▶ **Assigned task**
Would you set down every line of the data below exactly as it reads?

··········

First-principles data

| compound | space group | system | theory | E_f [eV atom⁻¹] | experimental value |
|---|---|---|---|---|---|
| Ho4InS2 | Cmcm | - | r2SCAN+rVV10 | -1.53 | - |
| manganese gallium fluoride (MnGa₂F₆) | Pnma, No. 62 | - | r2SCAN+U | -2.64 | - |
| tantalum beryllium boride (TaBeB) | P6̄m2, No. 187 | - | r2SCAN | -0.73 | - |
| diarsenic pentaselenide (As₂Se₅) | Fdd2, No. 43 | - | r2SCAN+rVV10 | -0.04 | - |
| Cu2CdSiS4 | Pmn21 | - | r2SCAN+rVV10 | -0.64 | - |
| Sr2NiWO6 | I4/m | - | r2SCAN | -2.64 | - |
| MnFe3Co4 | Im-3m | - | r2SCAN | -0.23 | - |
| Rb₂In₂As₂O | P6₃/mmc, No. 194 | - | r2SCAN+rVV10 | -0.85 | - |
| lanthanum iridium boride (La₂Ir₅B₄) | Fmmm, No. 69 | - | r2SCAN | -0.81 | - |
| rubidium magnesium hydride (Rb₂Mg₃H₈) | C2/m, No. 12 | - | r2SCAN | -0.29 | - |
| copper manganese iodide (Cu₂MnI₄) | I4̄2m, No. 121 | - | r2SCAN | -0.45 | - |
| Zn2SnSiP4 | I-4 | - | r2SCAN | -0.33 | - |
| bismuth tin selenide (Bi₂Sn₃Se₆) | C2/m, No. 12 | treated as non-magnetic | optB86b-vdW | -0.41 | - |
| ferrous orthotitanate (Fe₂TiO₄) | C2/c, No. 15 | - | r2SCAN+U | -2.24 | Fe2TiO4 (ulvöspinel, Fd-3m): formation enthalpy -1493.8 kJ/mol, or -2.2117 eV/atom (298.15 K) |
| Nd-Mn-Ga compound Nd₂MnGa₆ | Fm3̄m, No. 225 | - | r2SCAN | -0.62 | - |
| Sc₅SbSe₄ | R3̄m, No. 166 | - | r2SCAN+rVV10 | -1.68 | - |
| Y-Co-Al compound Y₃CoAl₃ | C2/m, No. 12 | - | r2SCAN | -0.40 | - |
| ilmenite-type MgSnO3 | R-3 | - | r2SCAN | -2.31 | - |
| NaCl-type zirconium monoarsenide | - | - | r2SCAN | -1.27 | - |
| Fe3Al3Si2 | P-1 | - | r2SCAN | -0.18 | - |
| Hf-Mn-Ga compound HfMn₂Ga₅ | I4/mmm, No. 139 | - | r2SCAN | -0.32 | - |
| lithium strontium nitride (LiSrN) | P4₂/mmc, No. 131 | - | r2SCAN | -0.61 | - |
| BaHgO2 | R-3m | - | r2SCAN | -1.78 | - |
| Y-Ni-Ga compound YNi₂Ga₃ | P6/mmm, No. 191 | - | r2SCAN | -0.60 | - |
| barium sulfide (Ba₂S₃) | I4₁md, No. 109 | - | r2SCAN+rVV10 | -1.96 | - |
| yttrium molybdenum oxide (Y₆MoO₁₂) | R3̄, No. 148 | - | r2SCAN | -3.56 | - |
| K₂SnAs₂S₆ | P3̄, No. 147 | - | r2SCAN+rVV10 | -0.74 | - |
| SrSi₇N₁₀ | Pc, No. 7 | - | r2SCAN+rVV10 | -1.37 | - |
| Th2C | R-3m | no spin | r2SCAN | -0.26 | - |
| Sc₂GeN | P6₃/mmc, No. 194 | - | r2SCAN+rVV10 | -1.49 | - |
| titanium rhodium antimonide (Ti₅RhSb₂) | I4/mcm, No. 140 | - | r2SCAN | -0.58 | - |
| hafnium titanium carbide (Hf₂TiC₂) | C2/m, No. 12 | - | r2SCAN | -0.87 | - |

··········

▶ **Solution for this problem**
First-principles data

| compound | space group | system | theory | E_f [eV atom⁻¹] | experimental value |
|---|---|---|---|---|---|
| Ho4InS2 | Cmcm | - | r2SCAN+rVV10 | -1.53 | - |
| manganese gallium fluoride (MnGa₂F₆) | Pnma, No. 62 | - | r2SCAN+U | -2.64 | - |
| tantalum beryllium boride (TaBeB) | P6̄m2, No. 187 | - | r2SCAN | -0.73 | - |
| diarsenic pentaselenide (As₂Se₅) | Fdd2, No. 43 | - | r2SCAN+rVV10 | -0.04 | - |
| Cu2CdSiS4 | Pmn21 | - | r2SCAN+rVV10 | -0.64 | - |
| Sr2NiWO6 | I4/m | - | r2SCAN | -2.64 | - |
| MnFe3Co4 | Im-3m | - | r2SCAN | -0.23 | - |
| Rb₂In₂As₂O | P6₃/mmc, No. 194 | - | r2SCAN+rVV10 | -0.85 | - |
| lanthanum iridium boride (La₂Ir₅B₄) | Fmmm, No. 69 | - | r2SCAN | -0.81 | - |
| rubidium magnesium hydride (Rb₂Mg₃H₈) | C2/m, No. 12 | - | r2SCAN | -0.29 | - |
| copper manganese iodide (Cu₂MnI₄) | I4̄2m, No. 121 | - | r2SCAN | -0.45 | - |
| Zn2SnSiP4 | I-4 | - | r2SCAN | -0.33 | - |
| bismuth tin selenide (Bi₂Sn₃Se₆) | C2/m, No. 12 | treated as non-magnetic | optB86b-vdW | -0.41 | - |
| ferrous orthotitanate (Fe₂TiO₄) | C2/c, No. 15 | - | r2SCAN+U | -2.24 | Fe2TiO4 (ulvöspinel, Fd-3m): formation enthalpy -1493.8 kJ/mol, or -2.2117 eV/atom (298.15 K) |
| Nd-Mn-Ga compound Nd₂MnGa₆ | Fm3̄m, No. 225 | - | r2SCAN | -0.62 | - |
| Sc₅SbSe₄ | R3̄m, No. 166 | - | r2SCAN+rVV10 | -1.68 | - |
| Y-Co-Al compound Y₃CoAl₃ | C2/m, No. 12 | - | r2SCAN | -0.40 | - |
| ilmenite-type MgSnO3 | R-3 | - | r2SCAN | -2.31 | - |
| NaCl-type zirconium monoarsenide | - | - | r2SCAN | -1.27 | - |
| Fe3Al3Si2 | P-1 | - | r2SCAN | -0.18 | - |
| Hf-Mn-Ga compound HfMn₂Ga₅ | I4/mmm, No. 139 | - | r2SCAN | -0.32 | - |
| lithium strontium nitride (LiSrN) | P4₂/mmc, No. 131 | - | r2SCAN | -0.61 | - |
| BaHgO2 | R-3m | - | r2SCAN | -1.78 | - |
| Y-Ni-Ga compound YNi₂Ga₃ | P6/mmm, No. 191 | - | r2SCAN | -0.60 | - |
| barium sulfide (Ba₂S₃) | I4₁md, No. 109 | - | r2SCAN+rVV10 | -1.96 | - |
| yttrium molybdenum oxide (Y₆MoO₁₂) | R3̄, No. 148 | - | r2SCAN | -3.56 | - |
| K₂SnAs₂S₆ | P3̄, No. 147 | - | r2SCAN+rVV10 | -0.74 | - |
| SrSi₇N₁₀ | Pc, No. 7 | - | r2SCAN+rVV10 | -1.37 | - |
| Th2C | R-3m | no spin | r2SCAN | -0.26 | - |
| Sc₂GeN | P6₃/mmc, No. 194 | - | r2SCAN+rVV10 | -1.49 | - |
| titanium rhodium antimonide (Ti₅RhSb₂) | I4/mcm, No. 140 | - | r2SCAN | -0.58 | - |
| hafnium titanium carbide (Hf₂TiC₂) | C2/m, No. 12 | - | r2SCAN | -0.87 | - |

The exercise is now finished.